- Task description -
Within the listing below, please copy exactly the lines between the line holding "Zn 4.196 11.23 10.733" and the line holding "In 10.199 10.27 17.005", inclusive.
***
Sb 6.002 7.323 17.34
As 1.825 6.055 17.556
As 9.816 4.59 18.03
In 6.532 9.967 18.021
Zn 10.72 10.254 17.96
Zn 4.156 5.634 18.064
Sb 5.634 3.55 18.496
As 4.807 11.92 18.457
K 2.027 2.869 18.991
In 11.112 6.627 18.953
K 2.517 9.066 19.179
Sb 10.421 8.96 20.116

A (012) slab (12 As, 12 In, 12 K, 12 Sb and 12 Zn atoms), relaxed in r2SCAN+rVV10 with the first 24 atoms held:
60
Lattice="10.7374 0 0 0 14.5607 0 0 0 26.1489" pbc="T T F"
Sb 10.439 0.722 11.189
In 5.778 0.908 11.333
In 4.96 4.503 11.298
Sb 0.298 4.689 11.441
K 7.981 12.22 11.634
Zn 6.661 8.825 11.822
As 9.142 8.952 11.92
As 3.773 2.387 12.47
Zn 1.292 2.514 12.568
K 2.612 13.68 12.756
Sb 5.667 6.649 12.949
In 10.328 6.835 13.092
In 0.409 10.431 13.057
Sb 5.07 10.617 13.2
K 8.125 3.587 13.393
Zn 9.445 0.192 13.581
As 6.965 0.319 13.679
As 1.596 8.315 14.229
Zn 4.076 8.442 14.327
K 2.756 5.047 14.515
Sb 10.439 12.577 14.708
In 4.96 1.798 14.816
In 5.778 12.763 14.851
Sb 0.298 1.984 14.959
Sb 0.815 7.595 7.79
In 3.654 7.588 8.219
K 7.904 0.376 8.28
As 9.101 11.566 8.365
Zn 6.683 11.678 8.78
As 3.822 5.062 8.926
K 2.805 1.947 9.237
Sb 5.607 9.318 9.331
Zn 1.532 5.645 9.361
In 10.464 9.53 9.55
Sb 4.892 13.481 9.502
K 7.897 6.335 9.657
In 0.058 12.894 9.797
As 6.887 3.006 10.081
Zn 9.187 2.965 10.566
Zn 4.196 11.23 10.733
As 1.655 11.066 10.76
K 2.814 8.005 11.33
K 7.923 9.262 14.819
Zn 6.541 6.036 15.416
As 9.082 6.2 15.389
Zn 1.551 14.301 15.583
As 3.851 14.26 16.067
In 10.68 4.372 16.352
K 2.841 10.932 16.492
Sb 5.845 3.786 16.647
In 0.273 7.736 16.599
Sb 5.13 7.948 16.817
Zn 9.206 11.621 16.788
K 7.932 0.759 16.911
As 6.916 12.204 17.223
Zn 4.054 5.588 17.369
As 1.636 5.7 17.783
K 2.833 2.33 17.869
In 7.083 9.678 17.93
Sb 9.922 9.671 18.359

A (210) slab (12 As, 12 In, 12 K, 12 Sb and 12 Zn atoms), relaxed in r2SCAN+rVV10 with the first 24 atoms held:
60
Lattice="11.5423 0 0 0 13.9313 0 0 0 25.8856" pbc="T T F"
Zn 5.16 3.849 11.201
Zn 0.612 10.814 11.201
Zn 10.931 0.289 11.264
Zn 6.383 7.255 11.264
In 1.415 6.574 11.827
In 4.357 13.54 11.827
K 1.965 2.72 12.134
K 3.806 9.686 12.134
Sb 4.122 6.029 12.278
Sb 1.649 12.994 12.278
As 5.32 1.937 12.781
As 0.451 8.903 12.781
As 11.091 5.029 13.104
As 6.223 11.994 13.104
Sb 9.893 0.937 13.608
Sb 7.42 7.903 13.608
K 7.736 4.245 13.752
K 9.578 11.211 13.752
In 7.186 0.392 14.059
In 10.128 7.357 14.059
Zn 5.16 6.677 14.621
Zn 0.612 13.642 14.621
Zn 10.931 3.117 14.685
Zn 6.383 10.082 14.685
K 4.779 6.831 8.319
K 0.992 13.797 8.319
Sb 4.068 3.511 8.601
Sb 1.703 10.477 8.601
Zn 4.518 1.098 8.752
Zn 1.253 8.063 8.752
In 1.343 3.661 8.88
In 4.428 10.627 8.88
As 0.345 6.048 9.378
As 5.426 13.014 9.378
As 10.907 2.274 9.702
As 6.407 9.239 9.702
Sb 7.311 5.057 10.012
Sb 10.003 12.022 10.012
K 7.812 1.36 10.245
K 9.501 8.326 10.245
In 9.908 4.479 10.773
In 7.405 11.445 10.773
In 4.137 2.487 15.113
In 1.634 9.452 15.113
K 2.041 5.605 15.64
K 3.73 12.571 15.64
Sb 1.539 1.909 15.874
Sb 4.232 8.875 15.874
As 5.136 4.692 16.184
As 0.636 11.658 16.184
As 6.116 0.917 16.507
As 11.197 7.883 16.507
In 7.114 3.304 17.005
In 10.199 10.27 17.005
Zn 10.289 5.868 17.134
Zn 7.025 12.834 17.134
Sb 9.839 3.454 17.285
Sb 7.474 10.42 17.285
K 10.55 0.135 17.566
K 6.764 7.1 17.566

Relaxed structures from a DFT study of N2 on S's site in free-standing monolayer 2H-MoS2

They can include metastable forms and reference structures, such as a clean host or a free molecule. Learned potentials proposed many of the starting structures, and made any amorphous part.

A slab (Mo36N2S71, charge +2), relaxed in r2SCAN+rVV10:
109
Lattice="19.0338 0 0 -9.5169 16.4837 0 0 0 19" pbc="T T F"
S 0.03 1.814 7.849
S 3.158 1.849 7.832
S 6.342 1.836 7.782
S 9.511 1.831 7.764
S 12.676 1.827 7.766
S 15.846 1.821 7.777
S -1.585 4.598 7.777
S 4.749 4.586 7.811
S 7.92 4.587 7.777
S 11.089 4.585 7.758
S 14.263 4.586 7.759
S -3.175 7.34 7.766
S 0.014 7.316 7.802
S 3.177 7.308 7.817
S 6.339 7.328 7.795
S 9.504 7.333 7.773
S 12.677 7.335 7.758
S -4.761 10.079 7.764
S -1.577 10.069 7.776
S 1.599 10.062 7.797
S 4.765 10.069 7.804
S 7.926 10.077 7.795
S 11.091 10.079 7.776
S -6.35 12.821 7.782
S -3.17 12.82 7.771
S 0.011 12.814 7.779
S 3.189 12.815 7.797
S 6.363 12.826 7.817
S 9.505 12.825 7.811
S -7.953 15.572 7.831
S -4.764 15.572 7.785
S -1.585 15.567 7.771
S 1.594 15.562 7.776
S 4.774 15.561 7.802
S 1.598 4.54 7.855
S 7.971 15.577 7.855
Mo 6.351 -0.001 9.335
Mo 9.52 0.001 9.326
Mo 12.689 0.004 9.336
Mo 7.936 2.751 9.33
Mo 11.094 2.753 9.318
Mo 14.251 2.754 9.323
Mo 17.384 2.784 9.35
Mo 9.513 5.499 9.326
Mo 12.677 5.502 9.314
Mo 15.843 5.512 9.323
Mo -1.59 8.24 9.336
Mo 7.931 8.242 9.347
Mo 11.097 8.243 9.326
Mo 14.266 8.247 9.318
Mo -3.172 10.986 9.326
Mo 0.004 10.984 9.34
Mo 12.689 10.983 9.33
Mo -4.754 13.732 9.335
Mo -1.582 13.734 9.328
Mo 1.592 13.735 9.34
Mo 15.866 0.006 9.364
Mo 1.609 2.716 9.439
Mo 4.782 2.751 9.363
Mo -0.003 5.488 9.364
Mo 3.175 5.487 9.394
Mo 6.348 5.498 9.353
Mo 1.591 8.236 9.363
Mo 4.763 8.238 9.364
Mo 3.179 10.986 9.357
Mo 6.35 10.987 9.364
Mo 9.516 10.984 9.353
Mo 4.767 13.735 9.363
Mo 7.939 13.738 9.394
Mo 11.112 13.714 9.363
Mo -9.478 16.48 9.439
Mo -6.334 16.478 9.365
N -0.358 2.038 10.623
S 3.265 1.817 10.933
S 6.379 1.824 10.9
S 9.521 1.834 10.882
S 12.667 1.842 10.883
S 15.793 1.846 10.903
S -1.633 4.631 10.903
S 4.787 4.579 10.93
S 7.945 4.578 10.894
S 11.099 4.584 10.876
S 14.249 4.594 10.876
S -3.192 7.34 10.883
S -0.01 7.331 10.91
S 3.178 7.334 10.93
S 6.356 7.326 10.914
S 9.523 7.323 10.891
S 12.683 7.327 10.876
S -4.758 10.069 10.882
S -1.591 10.073 10.89
S 1.584 10.076 10.91
S 4.761 10.072 10.919
S 7.937 10.064 10.914
S 11.111 10.062 10.894
S -6.321 12.795 10.9
S -3.164 12.814 10.885
S 0 12.821 10.892
S 3.169 12.822 10.91
S 6.341 12.812 10.93
S 9.531 12.796 10.93
S -7.872 15.495 10.933
S -4.735 15.555 10.904
S -1.577 15.565 10.885
S 1.584 15.572 10.89
S 4.749 15.574 10.91
S 1.579 4.578 10.952
S 7.928 15.575 10.952
N 0.493 1.547 11.242

A slab (Mo36N2S71, charge +2), relaxed in r2SCAN+rVV10:
109
Lattice="19.0338 0 0 -9.5169 16.4837 0 0 0 19" pbc="T T F"
S 15.864 1.87 7.347
S 3.181 12.822 7.35
S 7.966 15.55 7.347
S 1.592 15.574 7.35
S 6.339 1.836 7.369
S 9.515 1.836 7.354
S 12.69 1.842 7.354
S 3.143 1.856 7.413
S 1.593 4.54 7.413
S -1.607 4.569 7.366
S 4.756 4.577 7.379
S 7.93 4.582 7.357
S 11.101 4.584 7.355
S 14.271 4.587 7.369
S -3.176 7.322 7.369
S 0 7.302 7.38
S 3.174 7.318 7.369
S 6.348 7.323 7.357
S 9.518 7.326 7.355
S 12.687 7.328 7.359
S -4.76 10.072 7.36
S -1.587 10.065 7.36
S 1.588 10.065 7.356
S 4.762 10.069 7.354
S 7.935 10.069 7.355
S 11.104 10.07 7.359
S -6.35 12.819 7.369
S -3.179 12.823 7.36
S 0 12.82 7.353
S 6.355 12.816 7.354
S 9.523 12.812 7.369
S -7.949 15.553 7.366
S -4.778 15.579 7.38
S -1.592 15.573 7.356
S 4.783 15.581 7.358
S -0.002 1.83 7.47
Mo 3.15 0.016 8.941
Mo 6.343 0.004 8.922
Mo 9.519 0.003 8.908
Mo 12.697 0.008 8.906
Mo 15.902 0.023 8.906
Mo 4.77 2.749 8.944
Mo 7.934 2.752 8.916
Mo 11.101 2.752 8.912
Mo 14.267 2.753 8.925
Mo 17.405 2.77 8.922
Mo 0.004 5.467 8.941
Mo 3.18 5.503 8.944
Mo 6.351 5.498 8.922
Mo 9.517 5.496 8.914
Mo 12.682 5.499 8.919
Mo 15.852 5.5 8.938
Mo -1.59 8.237 8.924
Mo 1.589 8.238 8.922
Mo 4.765 8.241 8.916
Mo 7.933 8.24 8.914
Mo 11.102 8.24 8.916
Mo 14.271 8.243 8.92
Mo -3.173 10.988 8.915
Mo 0.002 10.987 8.911
Mo 3.176 10.989 8.908
Mo 6.348 10.984 8.912
Mo 9.517 10.979 8.919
***
- Task output -
Zn 4.196 11.23 10.733
As 1.655 11.066 10.76
K 2.814 8.005 11.33
K 7.923 9.262 14.819
Zn 6.541 6.036 15.416
As 9.082 6.2 15.389
Zn 1.551 14.301 15.583
As 3.851 14.26 16.067
In 10.68 4.372 16.352
K 2.841 10.932 16.492
Sb 5.845 3.786 16.647
In 0.273 7.736 16.599
Sb 5.13 7.948 16.817
Zn 9.206 11.621 16.788
K 7.932 0.759 16.911
As 6.916 12.204 17.223
Zn 4.054 5.588 17.369
As 1.636 5.7 17.783
K 2.833 2.33 17.869
In 7.083 9.678 17.93
Sb 9.922 9.671 18.359

A (210) slab (12 As, 12 In, 12 K, 12 Sb and 12 Zn atoms), relaxed in r2SCAN+rVV10 with the first 24 atoms held:
60
Lattice="11.5423 0 0 0 13.9313 0 0 0 25.8856" pbc="T T F"
Zn 5.16 3.849 11.201
Zn 0.612 10.814 11.201
Zn 10.931 0.289 11.264
Zn 6.383 7.255 11.264
In 1.415 6.574 11.827
In 4.357 13.54 11.827
K 1.965 2.72 12.134
K 3.806 9.686 12.134
Sb 4.122 6.029 12.278
Sb 1.649 12.994 12.278
As 5.32 1.937 12.781
As 0.451 8.903 12.781
As 11.091 5.029 13.104
As 6.223 11.994 13.104
Sb 9.893 0.937 13.608
Sb 7.42 7.903 13.608
K 7.736 4.245 13.752
K 9.578 11.211 13.752
In 7.186 0.392 14.059
In 10.128 7.357 14.059
Zn 5.16 6.677 14.621
Zn 0.612 13.642 14.621
Zn 10.931 3.117 14.685
Zn 6.383 10.082 14.685
K 4.779 6.831 8.319
K 0.992 13.797 8.319
Sb 4.068 3.511 8.601
Sb 1.703 10.477 8.601
Zn 4.518 1.098 8.752
Zn 1.253 8.063 8.752
In 1.343 3.661 8.88
In 4.428 10.627 8.88
As 0.345 6.048 9.378
As 5.426 13.014 9.378
As 10.907 2.274 9.702
As 6.407 9.239 9.702
Sb 7.311 5.057 10.012
Sb 10.003 12.022 10.012
K 7.812 1.36 10.245
K 9.501 8.326 10.245
In 9.908 4.479 10.773
In 7.405 11.445 10.773
In 4.137 2.487 15.113
In 1.634 9.452 15.113
K 2.041 5.605 15.64
K 3.73 12.571 15.64
Sb 1.539 1.909 15.874
Sb 4.232 8.875 15.874
As 5.136 4.692 16.184
As 0.636 11.658 16.184
As 6.116 0.917 16.507
As 11.197 7.883 16.507
In 7.114 3.304 17.005
In 10.199 10.27 17.005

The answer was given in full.